▶ [GOAL OF THE EXERCISE]: The expected output is the first line of the data below and every line after it, up to and including the line containing "shifted to the", each reproduced exactly.

[Stored data entries]
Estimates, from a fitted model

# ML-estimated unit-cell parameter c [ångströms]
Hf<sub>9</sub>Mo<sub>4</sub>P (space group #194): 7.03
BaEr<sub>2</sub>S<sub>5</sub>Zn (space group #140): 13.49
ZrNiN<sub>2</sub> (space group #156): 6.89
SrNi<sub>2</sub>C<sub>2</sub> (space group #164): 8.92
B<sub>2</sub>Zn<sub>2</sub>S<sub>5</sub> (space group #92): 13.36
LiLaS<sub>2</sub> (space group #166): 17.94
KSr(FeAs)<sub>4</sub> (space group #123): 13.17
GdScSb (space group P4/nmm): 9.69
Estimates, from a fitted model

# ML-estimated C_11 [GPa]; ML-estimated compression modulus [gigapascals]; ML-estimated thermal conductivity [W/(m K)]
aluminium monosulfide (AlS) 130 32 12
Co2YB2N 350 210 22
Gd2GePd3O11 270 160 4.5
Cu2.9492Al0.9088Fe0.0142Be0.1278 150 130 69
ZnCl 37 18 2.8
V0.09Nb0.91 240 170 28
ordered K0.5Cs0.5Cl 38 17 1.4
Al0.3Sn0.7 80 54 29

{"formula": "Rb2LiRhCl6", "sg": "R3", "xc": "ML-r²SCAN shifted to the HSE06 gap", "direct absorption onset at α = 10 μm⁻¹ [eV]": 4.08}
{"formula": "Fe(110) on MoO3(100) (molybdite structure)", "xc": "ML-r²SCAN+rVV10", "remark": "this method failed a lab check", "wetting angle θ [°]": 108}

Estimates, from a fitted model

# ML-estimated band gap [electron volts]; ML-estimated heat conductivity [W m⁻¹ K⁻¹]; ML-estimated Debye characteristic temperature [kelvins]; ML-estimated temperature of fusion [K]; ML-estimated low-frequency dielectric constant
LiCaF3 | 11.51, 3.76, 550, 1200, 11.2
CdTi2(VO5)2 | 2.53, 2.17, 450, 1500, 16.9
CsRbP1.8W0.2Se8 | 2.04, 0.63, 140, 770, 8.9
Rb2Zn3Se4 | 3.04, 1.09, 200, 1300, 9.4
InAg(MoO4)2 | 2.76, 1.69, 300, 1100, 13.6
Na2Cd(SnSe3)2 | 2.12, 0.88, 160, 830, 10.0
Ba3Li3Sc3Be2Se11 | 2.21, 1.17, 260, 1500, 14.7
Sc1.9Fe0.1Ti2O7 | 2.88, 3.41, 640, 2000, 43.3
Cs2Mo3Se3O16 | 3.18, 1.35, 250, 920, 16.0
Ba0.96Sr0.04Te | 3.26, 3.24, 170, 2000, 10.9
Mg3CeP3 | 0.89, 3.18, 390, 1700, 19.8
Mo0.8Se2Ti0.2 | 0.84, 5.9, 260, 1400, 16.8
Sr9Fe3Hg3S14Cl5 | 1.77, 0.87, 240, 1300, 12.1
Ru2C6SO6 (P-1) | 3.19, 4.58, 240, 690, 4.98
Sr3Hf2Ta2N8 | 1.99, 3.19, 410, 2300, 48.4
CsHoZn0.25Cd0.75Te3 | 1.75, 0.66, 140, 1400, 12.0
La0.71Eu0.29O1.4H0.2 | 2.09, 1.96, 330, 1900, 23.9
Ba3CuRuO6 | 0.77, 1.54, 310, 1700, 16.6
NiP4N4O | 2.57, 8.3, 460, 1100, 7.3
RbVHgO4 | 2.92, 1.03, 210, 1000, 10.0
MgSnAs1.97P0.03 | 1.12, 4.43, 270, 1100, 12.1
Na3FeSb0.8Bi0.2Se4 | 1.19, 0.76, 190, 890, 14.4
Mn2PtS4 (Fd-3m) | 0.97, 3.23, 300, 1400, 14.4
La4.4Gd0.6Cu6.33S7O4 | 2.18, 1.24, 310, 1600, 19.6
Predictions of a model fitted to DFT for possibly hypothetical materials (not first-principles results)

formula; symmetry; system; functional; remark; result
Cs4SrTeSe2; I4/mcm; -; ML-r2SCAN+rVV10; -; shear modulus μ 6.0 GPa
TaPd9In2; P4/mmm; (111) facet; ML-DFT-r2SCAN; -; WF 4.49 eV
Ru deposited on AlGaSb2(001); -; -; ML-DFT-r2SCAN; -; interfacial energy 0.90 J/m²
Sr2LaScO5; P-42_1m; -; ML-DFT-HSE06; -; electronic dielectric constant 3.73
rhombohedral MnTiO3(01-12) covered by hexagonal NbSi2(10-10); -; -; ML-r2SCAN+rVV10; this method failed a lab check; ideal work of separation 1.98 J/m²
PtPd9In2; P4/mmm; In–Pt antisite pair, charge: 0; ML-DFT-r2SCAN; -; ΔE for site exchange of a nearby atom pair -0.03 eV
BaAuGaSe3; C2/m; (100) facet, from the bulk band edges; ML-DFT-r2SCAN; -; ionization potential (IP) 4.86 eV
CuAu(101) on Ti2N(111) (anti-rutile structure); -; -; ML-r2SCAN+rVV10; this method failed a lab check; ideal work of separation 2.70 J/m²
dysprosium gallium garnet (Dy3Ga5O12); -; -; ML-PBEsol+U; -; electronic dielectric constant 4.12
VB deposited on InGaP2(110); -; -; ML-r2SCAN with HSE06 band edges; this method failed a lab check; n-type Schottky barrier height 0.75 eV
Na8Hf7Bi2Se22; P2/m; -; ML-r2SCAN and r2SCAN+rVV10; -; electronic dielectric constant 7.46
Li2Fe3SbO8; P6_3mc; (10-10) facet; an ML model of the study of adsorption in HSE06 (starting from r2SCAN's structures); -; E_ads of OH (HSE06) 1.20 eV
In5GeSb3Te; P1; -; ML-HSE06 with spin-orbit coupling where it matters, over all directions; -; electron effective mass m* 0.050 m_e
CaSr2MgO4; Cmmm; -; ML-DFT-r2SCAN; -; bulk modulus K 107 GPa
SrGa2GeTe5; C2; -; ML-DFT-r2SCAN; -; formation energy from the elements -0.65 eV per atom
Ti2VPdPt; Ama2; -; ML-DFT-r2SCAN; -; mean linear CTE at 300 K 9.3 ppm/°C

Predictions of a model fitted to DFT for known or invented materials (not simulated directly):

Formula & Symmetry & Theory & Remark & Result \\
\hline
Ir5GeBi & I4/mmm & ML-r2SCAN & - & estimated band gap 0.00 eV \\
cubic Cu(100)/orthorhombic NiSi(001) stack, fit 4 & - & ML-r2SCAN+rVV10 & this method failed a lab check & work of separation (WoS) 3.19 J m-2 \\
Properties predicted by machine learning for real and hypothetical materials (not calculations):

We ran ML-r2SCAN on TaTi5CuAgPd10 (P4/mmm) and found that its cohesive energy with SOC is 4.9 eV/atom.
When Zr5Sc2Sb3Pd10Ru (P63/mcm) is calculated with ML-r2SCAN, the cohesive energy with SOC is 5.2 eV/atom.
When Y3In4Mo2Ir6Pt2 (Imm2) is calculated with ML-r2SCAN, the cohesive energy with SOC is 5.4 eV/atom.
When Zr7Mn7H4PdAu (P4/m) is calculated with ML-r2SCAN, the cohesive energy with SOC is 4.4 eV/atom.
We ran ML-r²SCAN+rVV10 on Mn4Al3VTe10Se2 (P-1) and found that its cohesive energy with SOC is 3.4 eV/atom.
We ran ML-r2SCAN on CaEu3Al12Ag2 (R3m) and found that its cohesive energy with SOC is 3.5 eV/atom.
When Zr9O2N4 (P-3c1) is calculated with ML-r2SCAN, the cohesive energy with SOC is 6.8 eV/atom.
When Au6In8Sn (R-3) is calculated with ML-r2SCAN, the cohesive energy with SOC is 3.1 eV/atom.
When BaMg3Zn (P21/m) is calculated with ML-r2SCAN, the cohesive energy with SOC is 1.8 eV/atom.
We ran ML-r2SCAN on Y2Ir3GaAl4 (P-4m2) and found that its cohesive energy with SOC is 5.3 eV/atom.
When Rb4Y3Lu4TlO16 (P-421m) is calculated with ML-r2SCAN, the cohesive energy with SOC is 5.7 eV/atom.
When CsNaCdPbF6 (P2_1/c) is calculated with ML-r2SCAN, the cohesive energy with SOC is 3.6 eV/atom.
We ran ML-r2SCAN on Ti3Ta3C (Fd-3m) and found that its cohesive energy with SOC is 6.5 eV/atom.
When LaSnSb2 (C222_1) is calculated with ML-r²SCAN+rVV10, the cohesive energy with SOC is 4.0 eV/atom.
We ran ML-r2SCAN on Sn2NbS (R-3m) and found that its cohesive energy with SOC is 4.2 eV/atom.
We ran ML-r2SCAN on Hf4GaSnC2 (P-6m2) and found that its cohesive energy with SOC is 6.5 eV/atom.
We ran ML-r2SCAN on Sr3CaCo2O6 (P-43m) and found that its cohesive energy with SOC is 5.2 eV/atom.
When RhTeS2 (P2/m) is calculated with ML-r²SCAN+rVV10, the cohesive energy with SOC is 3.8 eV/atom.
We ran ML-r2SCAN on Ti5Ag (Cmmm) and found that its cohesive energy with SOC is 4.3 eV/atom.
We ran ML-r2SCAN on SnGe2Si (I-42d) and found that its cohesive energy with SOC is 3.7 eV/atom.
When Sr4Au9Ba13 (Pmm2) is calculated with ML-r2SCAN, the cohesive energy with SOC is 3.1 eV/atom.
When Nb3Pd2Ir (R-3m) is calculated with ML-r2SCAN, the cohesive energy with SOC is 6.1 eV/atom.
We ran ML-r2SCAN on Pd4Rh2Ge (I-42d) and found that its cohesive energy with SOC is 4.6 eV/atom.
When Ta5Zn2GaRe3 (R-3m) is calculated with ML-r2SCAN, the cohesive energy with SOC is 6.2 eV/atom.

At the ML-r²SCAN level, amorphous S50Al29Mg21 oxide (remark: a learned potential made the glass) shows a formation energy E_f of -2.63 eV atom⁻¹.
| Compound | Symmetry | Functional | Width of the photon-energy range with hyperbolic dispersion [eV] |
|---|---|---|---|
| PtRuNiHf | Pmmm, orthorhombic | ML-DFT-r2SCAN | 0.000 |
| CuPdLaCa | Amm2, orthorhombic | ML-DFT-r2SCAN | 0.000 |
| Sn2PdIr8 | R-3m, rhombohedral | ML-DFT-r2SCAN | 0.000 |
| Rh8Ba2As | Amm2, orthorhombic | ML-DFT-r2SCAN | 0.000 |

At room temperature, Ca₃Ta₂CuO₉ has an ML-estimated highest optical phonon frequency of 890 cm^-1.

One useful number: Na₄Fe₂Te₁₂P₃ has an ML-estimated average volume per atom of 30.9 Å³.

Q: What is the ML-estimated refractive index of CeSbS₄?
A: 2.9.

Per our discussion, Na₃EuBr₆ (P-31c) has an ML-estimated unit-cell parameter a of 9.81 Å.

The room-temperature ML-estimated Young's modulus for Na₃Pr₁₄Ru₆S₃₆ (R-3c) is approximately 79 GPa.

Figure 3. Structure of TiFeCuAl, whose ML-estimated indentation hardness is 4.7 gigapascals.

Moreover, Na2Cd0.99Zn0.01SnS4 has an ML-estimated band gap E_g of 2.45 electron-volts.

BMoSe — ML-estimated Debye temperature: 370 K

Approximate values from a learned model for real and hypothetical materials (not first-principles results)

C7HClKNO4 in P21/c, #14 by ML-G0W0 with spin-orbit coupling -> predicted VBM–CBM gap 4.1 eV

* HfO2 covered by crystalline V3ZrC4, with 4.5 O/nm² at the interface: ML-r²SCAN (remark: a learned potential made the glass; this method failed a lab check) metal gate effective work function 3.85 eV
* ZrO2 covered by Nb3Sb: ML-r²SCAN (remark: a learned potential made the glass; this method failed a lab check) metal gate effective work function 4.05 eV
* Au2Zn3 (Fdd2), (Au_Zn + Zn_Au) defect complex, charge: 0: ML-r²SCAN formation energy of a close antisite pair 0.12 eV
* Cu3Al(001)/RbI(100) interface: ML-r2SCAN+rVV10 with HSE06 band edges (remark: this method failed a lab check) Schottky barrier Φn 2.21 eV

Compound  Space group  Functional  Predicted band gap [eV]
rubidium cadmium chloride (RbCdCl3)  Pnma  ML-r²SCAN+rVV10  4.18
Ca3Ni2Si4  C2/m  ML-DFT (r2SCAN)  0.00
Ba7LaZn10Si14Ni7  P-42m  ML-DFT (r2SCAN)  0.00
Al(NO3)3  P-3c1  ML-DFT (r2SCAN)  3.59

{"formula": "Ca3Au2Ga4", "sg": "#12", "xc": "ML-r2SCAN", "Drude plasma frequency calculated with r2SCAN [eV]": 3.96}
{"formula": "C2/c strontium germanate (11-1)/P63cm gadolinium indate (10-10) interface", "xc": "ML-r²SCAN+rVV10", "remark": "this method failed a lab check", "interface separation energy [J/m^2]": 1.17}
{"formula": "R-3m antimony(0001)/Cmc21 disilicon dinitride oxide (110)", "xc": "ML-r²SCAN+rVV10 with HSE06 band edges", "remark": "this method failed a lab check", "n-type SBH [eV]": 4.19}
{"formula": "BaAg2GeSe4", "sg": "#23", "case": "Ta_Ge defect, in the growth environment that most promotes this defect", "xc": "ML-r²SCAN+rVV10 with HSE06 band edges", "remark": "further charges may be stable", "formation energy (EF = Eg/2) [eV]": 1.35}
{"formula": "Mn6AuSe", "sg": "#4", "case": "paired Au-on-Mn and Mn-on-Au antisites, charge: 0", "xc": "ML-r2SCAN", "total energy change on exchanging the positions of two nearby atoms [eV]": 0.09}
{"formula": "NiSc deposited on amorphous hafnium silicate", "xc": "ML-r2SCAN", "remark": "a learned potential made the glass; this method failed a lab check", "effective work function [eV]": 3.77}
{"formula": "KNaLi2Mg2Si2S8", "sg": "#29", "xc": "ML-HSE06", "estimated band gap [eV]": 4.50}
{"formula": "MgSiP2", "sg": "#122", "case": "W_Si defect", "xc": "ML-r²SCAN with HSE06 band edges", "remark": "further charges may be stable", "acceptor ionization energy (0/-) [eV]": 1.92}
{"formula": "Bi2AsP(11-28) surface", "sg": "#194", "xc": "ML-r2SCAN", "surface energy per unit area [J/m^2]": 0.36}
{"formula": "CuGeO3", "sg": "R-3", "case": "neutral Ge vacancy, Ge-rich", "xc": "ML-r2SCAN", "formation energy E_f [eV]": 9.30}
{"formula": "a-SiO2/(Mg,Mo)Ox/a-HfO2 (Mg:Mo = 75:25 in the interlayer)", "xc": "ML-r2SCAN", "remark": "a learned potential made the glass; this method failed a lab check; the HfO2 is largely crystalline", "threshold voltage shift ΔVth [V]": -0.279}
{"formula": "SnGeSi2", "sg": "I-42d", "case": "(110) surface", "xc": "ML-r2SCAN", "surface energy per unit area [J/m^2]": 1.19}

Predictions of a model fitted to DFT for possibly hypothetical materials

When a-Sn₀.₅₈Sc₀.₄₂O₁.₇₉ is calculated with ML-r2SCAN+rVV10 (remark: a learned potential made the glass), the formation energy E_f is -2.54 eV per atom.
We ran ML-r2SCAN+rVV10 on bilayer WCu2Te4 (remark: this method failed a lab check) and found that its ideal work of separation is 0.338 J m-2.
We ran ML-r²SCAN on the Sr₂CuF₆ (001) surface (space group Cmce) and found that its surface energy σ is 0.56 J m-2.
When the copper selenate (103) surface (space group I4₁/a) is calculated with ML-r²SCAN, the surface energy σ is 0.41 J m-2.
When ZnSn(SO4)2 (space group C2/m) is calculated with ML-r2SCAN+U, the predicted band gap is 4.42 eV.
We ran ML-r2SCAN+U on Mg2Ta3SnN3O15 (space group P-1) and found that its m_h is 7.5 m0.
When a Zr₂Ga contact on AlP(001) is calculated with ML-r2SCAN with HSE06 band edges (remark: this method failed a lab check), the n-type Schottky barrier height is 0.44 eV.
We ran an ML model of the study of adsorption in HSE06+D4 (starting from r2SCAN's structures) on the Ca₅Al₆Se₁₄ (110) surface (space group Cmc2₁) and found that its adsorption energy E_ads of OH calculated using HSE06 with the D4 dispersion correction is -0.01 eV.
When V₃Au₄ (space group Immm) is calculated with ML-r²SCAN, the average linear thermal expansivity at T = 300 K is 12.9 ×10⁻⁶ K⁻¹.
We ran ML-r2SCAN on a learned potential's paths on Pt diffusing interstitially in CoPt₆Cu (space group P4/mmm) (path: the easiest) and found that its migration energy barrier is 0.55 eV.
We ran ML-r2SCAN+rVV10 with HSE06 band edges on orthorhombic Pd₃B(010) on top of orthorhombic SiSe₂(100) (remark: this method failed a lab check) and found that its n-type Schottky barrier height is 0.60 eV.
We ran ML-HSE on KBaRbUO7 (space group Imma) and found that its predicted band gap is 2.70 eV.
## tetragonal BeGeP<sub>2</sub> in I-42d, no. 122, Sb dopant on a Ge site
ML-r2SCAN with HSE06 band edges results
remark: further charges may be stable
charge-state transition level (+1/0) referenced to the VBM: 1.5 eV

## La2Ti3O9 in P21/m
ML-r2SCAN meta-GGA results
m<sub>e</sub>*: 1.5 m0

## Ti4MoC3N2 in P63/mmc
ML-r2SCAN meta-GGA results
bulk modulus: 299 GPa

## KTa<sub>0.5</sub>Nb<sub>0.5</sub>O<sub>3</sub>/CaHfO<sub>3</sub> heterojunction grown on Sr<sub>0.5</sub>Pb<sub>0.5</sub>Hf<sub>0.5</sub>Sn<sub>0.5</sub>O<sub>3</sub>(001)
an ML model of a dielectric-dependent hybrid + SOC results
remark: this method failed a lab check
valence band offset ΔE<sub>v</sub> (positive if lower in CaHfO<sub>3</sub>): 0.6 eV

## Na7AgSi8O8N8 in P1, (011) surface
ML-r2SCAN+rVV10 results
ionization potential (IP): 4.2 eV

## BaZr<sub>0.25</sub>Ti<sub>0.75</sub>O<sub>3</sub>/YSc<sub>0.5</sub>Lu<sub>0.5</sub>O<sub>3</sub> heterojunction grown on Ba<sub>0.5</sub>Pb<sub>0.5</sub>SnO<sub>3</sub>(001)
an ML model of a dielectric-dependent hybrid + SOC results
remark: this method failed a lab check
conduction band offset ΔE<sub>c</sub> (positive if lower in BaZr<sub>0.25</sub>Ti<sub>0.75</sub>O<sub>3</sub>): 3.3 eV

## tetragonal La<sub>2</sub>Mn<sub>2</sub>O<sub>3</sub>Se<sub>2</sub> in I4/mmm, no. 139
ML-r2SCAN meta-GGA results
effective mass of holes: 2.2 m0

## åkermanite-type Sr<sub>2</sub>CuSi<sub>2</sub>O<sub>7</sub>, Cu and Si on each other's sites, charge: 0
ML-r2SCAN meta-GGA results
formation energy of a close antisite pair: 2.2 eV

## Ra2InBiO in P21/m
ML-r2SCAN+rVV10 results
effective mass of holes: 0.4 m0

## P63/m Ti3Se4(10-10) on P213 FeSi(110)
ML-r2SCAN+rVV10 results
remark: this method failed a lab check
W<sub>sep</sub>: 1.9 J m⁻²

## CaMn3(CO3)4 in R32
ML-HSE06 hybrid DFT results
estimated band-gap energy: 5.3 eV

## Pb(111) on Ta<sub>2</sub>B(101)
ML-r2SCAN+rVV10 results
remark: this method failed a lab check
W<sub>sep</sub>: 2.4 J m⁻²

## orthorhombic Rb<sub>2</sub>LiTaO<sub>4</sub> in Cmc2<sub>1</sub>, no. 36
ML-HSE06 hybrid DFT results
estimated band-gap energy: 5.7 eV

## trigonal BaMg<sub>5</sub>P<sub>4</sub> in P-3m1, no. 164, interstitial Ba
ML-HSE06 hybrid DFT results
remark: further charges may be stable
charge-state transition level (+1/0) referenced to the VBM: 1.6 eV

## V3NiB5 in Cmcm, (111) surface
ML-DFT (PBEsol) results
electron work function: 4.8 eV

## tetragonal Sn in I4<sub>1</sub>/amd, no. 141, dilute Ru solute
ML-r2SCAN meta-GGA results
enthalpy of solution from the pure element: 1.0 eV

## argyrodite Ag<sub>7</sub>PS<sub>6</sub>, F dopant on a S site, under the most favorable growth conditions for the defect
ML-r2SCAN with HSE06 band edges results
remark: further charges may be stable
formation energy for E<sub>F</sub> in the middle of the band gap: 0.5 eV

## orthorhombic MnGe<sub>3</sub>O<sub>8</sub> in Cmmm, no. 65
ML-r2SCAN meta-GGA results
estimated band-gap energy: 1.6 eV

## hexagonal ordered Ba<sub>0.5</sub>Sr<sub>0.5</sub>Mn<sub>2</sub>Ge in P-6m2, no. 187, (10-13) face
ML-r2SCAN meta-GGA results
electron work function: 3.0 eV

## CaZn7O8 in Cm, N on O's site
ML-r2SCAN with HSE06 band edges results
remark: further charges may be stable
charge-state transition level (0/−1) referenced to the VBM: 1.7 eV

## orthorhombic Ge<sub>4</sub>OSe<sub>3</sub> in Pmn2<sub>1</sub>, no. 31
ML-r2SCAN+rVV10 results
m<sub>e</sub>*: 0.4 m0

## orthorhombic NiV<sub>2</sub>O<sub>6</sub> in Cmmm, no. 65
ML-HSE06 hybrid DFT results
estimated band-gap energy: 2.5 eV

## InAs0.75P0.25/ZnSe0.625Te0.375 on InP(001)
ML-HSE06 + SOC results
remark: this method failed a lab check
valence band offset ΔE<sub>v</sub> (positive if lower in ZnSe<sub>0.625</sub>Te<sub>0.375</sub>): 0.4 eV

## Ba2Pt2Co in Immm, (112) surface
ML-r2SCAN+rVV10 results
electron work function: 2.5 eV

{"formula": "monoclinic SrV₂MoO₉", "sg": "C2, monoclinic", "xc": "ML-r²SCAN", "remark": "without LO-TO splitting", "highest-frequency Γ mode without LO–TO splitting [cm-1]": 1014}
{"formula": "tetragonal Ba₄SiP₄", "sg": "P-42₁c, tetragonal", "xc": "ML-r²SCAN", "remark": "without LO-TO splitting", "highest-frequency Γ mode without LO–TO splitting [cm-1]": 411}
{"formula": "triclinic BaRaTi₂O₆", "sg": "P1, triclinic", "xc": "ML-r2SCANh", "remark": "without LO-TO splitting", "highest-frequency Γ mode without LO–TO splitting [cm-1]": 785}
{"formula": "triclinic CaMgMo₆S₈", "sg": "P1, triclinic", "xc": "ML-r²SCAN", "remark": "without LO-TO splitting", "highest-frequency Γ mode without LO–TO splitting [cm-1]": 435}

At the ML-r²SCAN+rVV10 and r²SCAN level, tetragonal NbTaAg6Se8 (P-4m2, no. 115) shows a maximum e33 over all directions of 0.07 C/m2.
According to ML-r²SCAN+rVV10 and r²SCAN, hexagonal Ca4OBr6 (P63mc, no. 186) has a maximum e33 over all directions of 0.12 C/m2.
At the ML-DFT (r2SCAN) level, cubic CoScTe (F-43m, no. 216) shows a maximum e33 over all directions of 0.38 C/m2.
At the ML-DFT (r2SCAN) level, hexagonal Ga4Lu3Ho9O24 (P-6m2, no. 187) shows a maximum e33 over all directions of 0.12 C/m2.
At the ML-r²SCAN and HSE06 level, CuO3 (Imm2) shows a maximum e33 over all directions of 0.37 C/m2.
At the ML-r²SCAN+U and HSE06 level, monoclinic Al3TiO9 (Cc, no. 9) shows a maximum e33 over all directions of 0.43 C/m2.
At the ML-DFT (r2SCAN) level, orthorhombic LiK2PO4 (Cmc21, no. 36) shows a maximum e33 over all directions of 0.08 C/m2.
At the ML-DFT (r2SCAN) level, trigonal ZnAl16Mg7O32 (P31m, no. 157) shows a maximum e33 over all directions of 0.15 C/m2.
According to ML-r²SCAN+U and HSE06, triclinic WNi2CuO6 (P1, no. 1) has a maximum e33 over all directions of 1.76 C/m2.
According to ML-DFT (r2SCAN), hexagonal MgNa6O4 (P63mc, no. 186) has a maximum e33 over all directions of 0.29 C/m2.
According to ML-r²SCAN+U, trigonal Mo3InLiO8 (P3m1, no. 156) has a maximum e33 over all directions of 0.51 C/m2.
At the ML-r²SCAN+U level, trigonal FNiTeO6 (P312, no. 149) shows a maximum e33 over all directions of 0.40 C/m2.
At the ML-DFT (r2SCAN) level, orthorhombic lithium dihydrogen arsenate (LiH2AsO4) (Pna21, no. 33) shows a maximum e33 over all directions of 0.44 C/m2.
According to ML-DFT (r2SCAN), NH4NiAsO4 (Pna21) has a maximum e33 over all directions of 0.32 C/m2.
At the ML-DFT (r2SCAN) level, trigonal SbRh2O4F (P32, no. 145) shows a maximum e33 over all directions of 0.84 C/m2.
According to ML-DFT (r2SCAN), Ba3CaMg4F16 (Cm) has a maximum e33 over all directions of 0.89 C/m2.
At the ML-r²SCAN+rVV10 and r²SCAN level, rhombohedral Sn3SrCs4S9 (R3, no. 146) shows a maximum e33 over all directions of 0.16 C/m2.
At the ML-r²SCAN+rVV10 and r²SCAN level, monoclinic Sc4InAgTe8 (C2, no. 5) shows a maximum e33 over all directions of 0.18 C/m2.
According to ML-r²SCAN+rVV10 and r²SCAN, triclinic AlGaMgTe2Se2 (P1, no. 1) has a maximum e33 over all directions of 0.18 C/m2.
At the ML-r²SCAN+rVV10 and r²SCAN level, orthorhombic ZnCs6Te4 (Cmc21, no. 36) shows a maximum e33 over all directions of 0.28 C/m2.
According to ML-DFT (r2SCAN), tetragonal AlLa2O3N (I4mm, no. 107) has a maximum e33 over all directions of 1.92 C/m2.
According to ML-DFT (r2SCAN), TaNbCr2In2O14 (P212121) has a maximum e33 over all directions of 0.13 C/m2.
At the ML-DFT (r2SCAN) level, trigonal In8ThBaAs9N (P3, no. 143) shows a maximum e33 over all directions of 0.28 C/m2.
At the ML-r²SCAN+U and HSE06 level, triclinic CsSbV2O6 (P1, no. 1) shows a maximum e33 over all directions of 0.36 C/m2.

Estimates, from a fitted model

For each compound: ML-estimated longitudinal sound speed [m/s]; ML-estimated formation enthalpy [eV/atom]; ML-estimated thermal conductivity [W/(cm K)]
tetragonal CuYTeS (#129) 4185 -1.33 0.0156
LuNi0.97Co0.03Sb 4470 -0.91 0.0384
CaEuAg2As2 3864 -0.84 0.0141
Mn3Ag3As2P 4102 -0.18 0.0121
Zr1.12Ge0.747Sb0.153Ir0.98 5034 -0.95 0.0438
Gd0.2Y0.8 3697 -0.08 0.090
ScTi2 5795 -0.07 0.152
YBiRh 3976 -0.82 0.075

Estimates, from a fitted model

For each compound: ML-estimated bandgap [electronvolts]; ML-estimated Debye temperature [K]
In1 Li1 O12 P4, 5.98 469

▶ [SOLUTION FOR THIS EXERCISE]:
Estimates, from a fitted model

# ML-estimated unit-cell parameter c [ångströms]
Hf<sub>9</sub>Mo<sub>4</sub>P (space group #194): 7.03
BaEr<sub>2</sub>S<sub>5</sub>Zn (space group #140): 13.49
ZrNiN<sub>2</sub> (space group #156): 6.89
SrNi<sub>2</sub>C<sub>2</sub> (space group #164): 8.92
B<sub>2</sub>Zn<sub>2</sub>S<sub>5</sub> (space group #92): 13.36
LiLaS<sub>2</sub> (space group #166): 17.94
KSr(FeAs)<sub>4</sub> (space group #123): 13.17
GdScSb (space group P4/nmm): 9.69
Estimates, from a fitted model

# ML-estimated C_11 [GPa]; ML-estimated compression modulus [gigapascals]; ML-estimated thermal conductivity [W/(m K)]
aluminium monosulfide (AlS) 130 32 12
Co2YB2N 350 210 22
Gd2GePd3O11 270 160 4.5
Cu2.9492Al0.9088Fe0.0142Be0.1278 150 130 69
ZnCl 37 18 2.8
V0.09Nb0.91 240 170 28
ordered K0.5Cs0.5Cl 38 17 1.4
Al0.3Sn0.7 80 54 29

{"formula": "Rb2LiRhCl6", "sg": "R3", "xc": "ML-r²SCAN shifted to the HSE06 gap", "direct absorption onset at α = 10 μm⁻¹ [eV]": 4.08}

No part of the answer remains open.